- Task requirements:
Using the entries below, write out the line with "surface formation energy: 0.5 J/m2", the line with "ΔH_f: -0.3 eV/atom", and every line in between, exactly as each is written.

- The records:
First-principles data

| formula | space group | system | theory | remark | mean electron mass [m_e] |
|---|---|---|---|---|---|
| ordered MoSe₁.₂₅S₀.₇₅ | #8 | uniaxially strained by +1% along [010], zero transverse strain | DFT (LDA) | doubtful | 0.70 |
* * *
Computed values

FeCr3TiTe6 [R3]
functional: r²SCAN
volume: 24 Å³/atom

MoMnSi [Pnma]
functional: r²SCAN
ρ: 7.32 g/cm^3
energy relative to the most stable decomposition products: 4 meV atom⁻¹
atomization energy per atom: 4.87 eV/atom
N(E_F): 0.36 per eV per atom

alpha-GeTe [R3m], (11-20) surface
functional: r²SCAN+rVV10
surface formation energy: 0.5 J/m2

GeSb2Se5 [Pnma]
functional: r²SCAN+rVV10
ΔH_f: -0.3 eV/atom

- Result of this exercise:
surface formation energy: 0.5 J/m2

GeSb2Se5 [Pnma]
functional: r²SCAN+rVV10
ΔH_f: -0.3 eV/atom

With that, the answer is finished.